## What is expected
Where does the string "hybrid" occur in the records? Copy each line that holds it.

===== Material shown =====

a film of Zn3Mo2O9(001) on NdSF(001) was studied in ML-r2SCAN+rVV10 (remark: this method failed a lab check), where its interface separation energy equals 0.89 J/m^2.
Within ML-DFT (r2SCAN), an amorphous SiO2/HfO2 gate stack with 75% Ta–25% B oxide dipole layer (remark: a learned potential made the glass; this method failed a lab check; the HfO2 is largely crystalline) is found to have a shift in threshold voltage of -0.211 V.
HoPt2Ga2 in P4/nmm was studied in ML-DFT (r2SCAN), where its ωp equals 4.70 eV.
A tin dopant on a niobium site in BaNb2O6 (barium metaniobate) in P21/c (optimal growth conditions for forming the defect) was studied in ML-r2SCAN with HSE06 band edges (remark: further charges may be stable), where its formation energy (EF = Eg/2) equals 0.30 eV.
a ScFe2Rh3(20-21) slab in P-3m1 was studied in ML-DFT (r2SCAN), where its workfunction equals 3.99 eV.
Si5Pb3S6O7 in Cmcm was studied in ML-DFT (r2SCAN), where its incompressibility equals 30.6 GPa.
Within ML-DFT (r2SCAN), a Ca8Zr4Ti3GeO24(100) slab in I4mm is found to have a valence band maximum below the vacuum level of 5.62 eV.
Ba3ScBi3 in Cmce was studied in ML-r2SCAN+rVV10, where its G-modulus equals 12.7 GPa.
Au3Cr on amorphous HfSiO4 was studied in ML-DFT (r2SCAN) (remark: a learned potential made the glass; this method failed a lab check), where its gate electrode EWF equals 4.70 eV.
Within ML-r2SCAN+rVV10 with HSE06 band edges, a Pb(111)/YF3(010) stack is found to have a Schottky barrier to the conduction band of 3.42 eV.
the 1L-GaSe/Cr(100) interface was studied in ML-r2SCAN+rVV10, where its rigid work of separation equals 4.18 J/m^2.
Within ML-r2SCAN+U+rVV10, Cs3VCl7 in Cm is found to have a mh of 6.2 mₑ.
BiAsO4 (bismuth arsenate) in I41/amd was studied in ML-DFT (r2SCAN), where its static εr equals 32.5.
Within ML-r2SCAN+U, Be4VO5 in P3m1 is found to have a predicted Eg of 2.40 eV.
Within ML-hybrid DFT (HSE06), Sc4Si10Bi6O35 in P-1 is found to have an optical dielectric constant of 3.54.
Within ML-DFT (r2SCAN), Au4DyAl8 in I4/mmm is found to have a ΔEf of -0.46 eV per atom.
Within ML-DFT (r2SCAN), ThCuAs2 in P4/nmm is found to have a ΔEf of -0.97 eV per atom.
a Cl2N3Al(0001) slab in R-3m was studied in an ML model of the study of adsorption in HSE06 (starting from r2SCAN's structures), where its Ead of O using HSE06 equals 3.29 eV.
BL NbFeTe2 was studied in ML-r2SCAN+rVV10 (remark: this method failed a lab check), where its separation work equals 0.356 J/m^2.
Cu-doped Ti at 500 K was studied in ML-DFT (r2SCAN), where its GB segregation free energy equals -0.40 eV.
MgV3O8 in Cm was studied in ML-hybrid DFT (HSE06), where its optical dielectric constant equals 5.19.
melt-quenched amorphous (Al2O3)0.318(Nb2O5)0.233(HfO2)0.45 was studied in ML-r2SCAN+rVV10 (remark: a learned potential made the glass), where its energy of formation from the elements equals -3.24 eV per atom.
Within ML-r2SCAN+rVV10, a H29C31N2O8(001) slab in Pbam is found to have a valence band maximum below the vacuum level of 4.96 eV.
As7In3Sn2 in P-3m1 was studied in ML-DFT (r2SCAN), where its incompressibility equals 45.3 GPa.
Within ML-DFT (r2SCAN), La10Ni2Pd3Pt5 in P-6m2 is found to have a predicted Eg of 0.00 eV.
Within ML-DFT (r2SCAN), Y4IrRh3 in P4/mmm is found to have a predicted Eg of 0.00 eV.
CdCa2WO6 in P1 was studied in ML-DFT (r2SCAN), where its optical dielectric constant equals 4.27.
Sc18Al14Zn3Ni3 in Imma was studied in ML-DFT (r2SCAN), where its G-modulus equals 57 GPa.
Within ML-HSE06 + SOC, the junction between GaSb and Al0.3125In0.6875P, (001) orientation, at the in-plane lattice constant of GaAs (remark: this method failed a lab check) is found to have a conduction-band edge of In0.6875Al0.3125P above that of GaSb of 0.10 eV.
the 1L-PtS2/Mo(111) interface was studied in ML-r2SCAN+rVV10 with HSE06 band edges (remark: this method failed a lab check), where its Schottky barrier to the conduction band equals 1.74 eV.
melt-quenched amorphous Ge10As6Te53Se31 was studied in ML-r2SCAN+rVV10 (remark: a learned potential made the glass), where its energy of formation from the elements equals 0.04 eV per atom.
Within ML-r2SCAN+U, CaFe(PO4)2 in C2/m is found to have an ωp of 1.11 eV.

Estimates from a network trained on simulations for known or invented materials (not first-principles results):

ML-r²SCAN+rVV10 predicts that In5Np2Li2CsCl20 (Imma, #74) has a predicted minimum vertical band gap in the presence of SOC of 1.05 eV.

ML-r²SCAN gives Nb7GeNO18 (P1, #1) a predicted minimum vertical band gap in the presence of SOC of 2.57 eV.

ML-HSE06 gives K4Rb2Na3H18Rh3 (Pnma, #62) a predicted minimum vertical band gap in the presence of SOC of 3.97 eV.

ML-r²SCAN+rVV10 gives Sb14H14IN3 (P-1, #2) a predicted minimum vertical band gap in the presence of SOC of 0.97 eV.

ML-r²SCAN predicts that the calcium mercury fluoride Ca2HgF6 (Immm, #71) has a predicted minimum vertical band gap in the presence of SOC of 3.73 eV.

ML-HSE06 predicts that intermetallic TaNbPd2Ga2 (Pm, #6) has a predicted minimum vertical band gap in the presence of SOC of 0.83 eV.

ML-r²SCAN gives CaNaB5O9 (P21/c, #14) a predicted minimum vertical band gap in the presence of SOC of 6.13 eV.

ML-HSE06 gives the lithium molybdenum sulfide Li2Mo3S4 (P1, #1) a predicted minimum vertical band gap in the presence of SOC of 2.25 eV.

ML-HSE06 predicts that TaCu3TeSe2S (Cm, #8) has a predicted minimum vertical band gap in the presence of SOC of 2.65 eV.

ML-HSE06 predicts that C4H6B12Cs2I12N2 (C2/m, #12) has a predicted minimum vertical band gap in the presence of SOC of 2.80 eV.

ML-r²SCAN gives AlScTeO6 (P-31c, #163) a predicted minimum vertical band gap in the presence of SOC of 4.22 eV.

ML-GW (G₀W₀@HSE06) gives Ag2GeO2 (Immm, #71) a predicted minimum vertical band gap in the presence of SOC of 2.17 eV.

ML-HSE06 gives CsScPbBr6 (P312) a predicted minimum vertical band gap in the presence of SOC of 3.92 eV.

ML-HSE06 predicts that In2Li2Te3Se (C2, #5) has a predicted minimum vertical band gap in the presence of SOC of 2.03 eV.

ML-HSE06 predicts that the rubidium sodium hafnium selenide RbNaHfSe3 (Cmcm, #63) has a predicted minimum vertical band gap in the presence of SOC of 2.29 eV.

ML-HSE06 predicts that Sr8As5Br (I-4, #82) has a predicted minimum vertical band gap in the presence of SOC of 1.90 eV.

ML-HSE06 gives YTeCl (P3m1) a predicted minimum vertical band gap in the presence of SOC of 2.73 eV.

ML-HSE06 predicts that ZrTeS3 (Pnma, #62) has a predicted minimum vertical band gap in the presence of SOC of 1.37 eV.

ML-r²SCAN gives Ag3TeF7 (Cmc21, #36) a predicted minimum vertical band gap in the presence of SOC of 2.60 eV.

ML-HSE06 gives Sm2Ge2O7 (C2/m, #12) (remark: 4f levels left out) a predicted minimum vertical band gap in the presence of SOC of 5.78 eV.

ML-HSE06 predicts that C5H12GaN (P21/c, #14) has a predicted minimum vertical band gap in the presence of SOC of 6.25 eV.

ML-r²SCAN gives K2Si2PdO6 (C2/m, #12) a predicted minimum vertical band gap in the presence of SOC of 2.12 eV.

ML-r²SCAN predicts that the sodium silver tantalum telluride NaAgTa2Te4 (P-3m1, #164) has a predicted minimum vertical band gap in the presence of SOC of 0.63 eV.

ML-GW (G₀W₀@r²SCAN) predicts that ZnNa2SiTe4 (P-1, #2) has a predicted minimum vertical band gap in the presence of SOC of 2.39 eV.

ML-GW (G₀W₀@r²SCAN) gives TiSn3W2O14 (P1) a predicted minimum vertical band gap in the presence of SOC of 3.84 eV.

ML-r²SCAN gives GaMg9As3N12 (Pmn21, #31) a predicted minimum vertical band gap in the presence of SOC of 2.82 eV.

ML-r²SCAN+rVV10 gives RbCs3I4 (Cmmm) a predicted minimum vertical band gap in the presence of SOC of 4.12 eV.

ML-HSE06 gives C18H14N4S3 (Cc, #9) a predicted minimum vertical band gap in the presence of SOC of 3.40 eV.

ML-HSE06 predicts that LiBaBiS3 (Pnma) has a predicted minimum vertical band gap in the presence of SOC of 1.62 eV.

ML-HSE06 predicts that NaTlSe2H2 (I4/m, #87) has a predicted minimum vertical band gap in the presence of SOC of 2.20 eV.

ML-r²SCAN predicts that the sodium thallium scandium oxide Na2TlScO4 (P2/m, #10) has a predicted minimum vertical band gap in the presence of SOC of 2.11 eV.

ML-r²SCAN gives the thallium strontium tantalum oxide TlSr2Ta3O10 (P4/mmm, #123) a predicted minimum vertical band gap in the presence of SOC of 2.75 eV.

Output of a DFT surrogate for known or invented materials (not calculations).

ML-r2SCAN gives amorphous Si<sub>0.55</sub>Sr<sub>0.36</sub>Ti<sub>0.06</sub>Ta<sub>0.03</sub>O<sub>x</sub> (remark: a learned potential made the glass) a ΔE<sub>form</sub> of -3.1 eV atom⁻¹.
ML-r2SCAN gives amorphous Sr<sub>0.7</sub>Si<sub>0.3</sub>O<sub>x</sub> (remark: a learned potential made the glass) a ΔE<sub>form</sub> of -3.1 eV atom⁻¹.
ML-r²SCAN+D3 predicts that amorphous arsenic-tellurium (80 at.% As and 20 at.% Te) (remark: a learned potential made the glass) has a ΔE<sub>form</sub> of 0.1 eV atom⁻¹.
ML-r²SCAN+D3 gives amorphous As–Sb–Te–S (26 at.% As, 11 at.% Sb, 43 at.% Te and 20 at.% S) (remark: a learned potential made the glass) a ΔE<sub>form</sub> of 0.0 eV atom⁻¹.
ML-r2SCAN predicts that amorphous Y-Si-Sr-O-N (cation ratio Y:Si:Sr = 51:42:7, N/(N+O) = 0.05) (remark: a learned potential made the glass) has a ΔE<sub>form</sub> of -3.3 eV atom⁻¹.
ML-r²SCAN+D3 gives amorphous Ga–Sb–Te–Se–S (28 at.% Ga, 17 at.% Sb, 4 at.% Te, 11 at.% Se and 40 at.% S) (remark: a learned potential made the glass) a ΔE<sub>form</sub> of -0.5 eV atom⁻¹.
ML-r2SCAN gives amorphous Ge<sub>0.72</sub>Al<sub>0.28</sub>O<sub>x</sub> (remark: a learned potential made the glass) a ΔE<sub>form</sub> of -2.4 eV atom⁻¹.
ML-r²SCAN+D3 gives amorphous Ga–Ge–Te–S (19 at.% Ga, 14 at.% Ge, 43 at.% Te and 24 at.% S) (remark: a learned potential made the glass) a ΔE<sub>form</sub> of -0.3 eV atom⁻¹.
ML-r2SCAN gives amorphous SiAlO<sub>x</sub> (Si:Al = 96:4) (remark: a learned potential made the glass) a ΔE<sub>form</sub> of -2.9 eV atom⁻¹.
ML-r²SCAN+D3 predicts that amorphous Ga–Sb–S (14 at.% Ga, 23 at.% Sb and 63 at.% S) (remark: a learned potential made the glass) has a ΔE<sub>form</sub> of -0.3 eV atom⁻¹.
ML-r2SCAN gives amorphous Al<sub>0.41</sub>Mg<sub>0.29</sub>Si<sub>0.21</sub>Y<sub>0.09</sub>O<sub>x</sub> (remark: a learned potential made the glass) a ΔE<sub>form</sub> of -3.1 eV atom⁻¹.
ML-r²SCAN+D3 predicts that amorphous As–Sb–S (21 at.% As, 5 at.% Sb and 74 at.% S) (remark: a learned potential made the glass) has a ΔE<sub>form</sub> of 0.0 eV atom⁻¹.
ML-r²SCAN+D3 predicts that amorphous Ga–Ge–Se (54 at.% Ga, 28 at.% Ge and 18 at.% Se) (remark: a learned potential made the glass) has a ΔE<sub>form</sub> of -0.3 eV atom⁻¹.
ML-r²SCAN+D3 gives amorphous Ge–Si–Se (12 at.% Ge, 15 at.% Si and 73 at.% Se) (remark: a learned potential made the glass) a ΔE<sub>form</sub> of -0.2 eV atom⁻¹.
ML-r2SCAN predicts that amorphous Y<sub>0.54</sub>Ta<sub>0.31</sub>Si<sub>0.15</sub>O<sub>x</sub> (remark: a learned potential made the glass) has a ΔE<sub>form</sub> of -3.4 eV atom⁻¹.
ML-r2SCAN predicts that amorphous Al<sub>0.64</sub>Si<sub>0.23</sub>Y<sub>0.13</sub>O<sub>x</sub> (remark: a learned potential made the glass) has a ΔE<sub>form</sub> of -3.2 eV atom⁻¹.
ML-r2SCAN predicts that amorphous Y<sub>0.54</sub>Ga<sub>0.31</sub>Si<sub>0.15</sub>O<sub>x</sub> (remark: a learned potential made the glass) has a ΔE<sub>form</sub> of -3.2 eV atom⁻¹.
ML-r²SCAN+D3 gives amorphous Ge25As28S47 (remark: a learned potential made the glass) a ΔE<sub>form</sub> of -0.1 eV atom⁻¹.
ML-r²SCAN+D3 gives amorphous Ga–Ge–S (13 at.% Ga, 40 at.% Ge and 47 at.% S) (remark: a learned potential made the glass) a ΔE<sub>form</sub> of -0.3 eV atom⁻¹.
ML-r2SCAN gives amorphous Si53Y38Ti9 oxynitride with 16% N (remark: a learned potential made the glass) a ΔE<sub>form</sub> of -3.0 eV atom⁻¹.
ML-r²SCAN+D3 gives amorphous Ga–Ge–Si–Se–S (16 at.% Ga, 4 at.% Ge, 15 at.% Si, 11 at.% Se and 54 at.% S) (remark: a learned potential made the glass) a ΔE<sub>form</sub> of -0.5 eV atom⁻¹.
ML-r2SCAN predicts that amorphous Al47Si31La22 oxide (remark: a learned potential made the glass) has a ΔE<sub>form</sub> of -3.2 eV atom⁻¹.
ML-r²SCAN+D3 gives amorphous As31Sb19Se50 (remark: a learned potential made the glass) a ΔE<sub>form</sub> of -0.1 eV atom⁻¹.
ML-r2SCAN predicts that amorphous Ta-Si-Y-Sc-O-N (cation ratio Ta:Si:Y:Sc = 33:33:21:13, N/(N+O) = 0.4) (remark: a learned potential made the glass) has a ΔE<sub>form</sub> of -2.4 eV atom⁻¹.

=====

## Task solution
Within ML-hybrid DFT (HSE06), Sc4Si10Bi6O35 in P-1 is found to have an optical dielectric constant of 3.54.
MgV3O8 in Cm was studied in ML-hybrid DFT (HSE06), where its optical dielectric constant equals 5.19.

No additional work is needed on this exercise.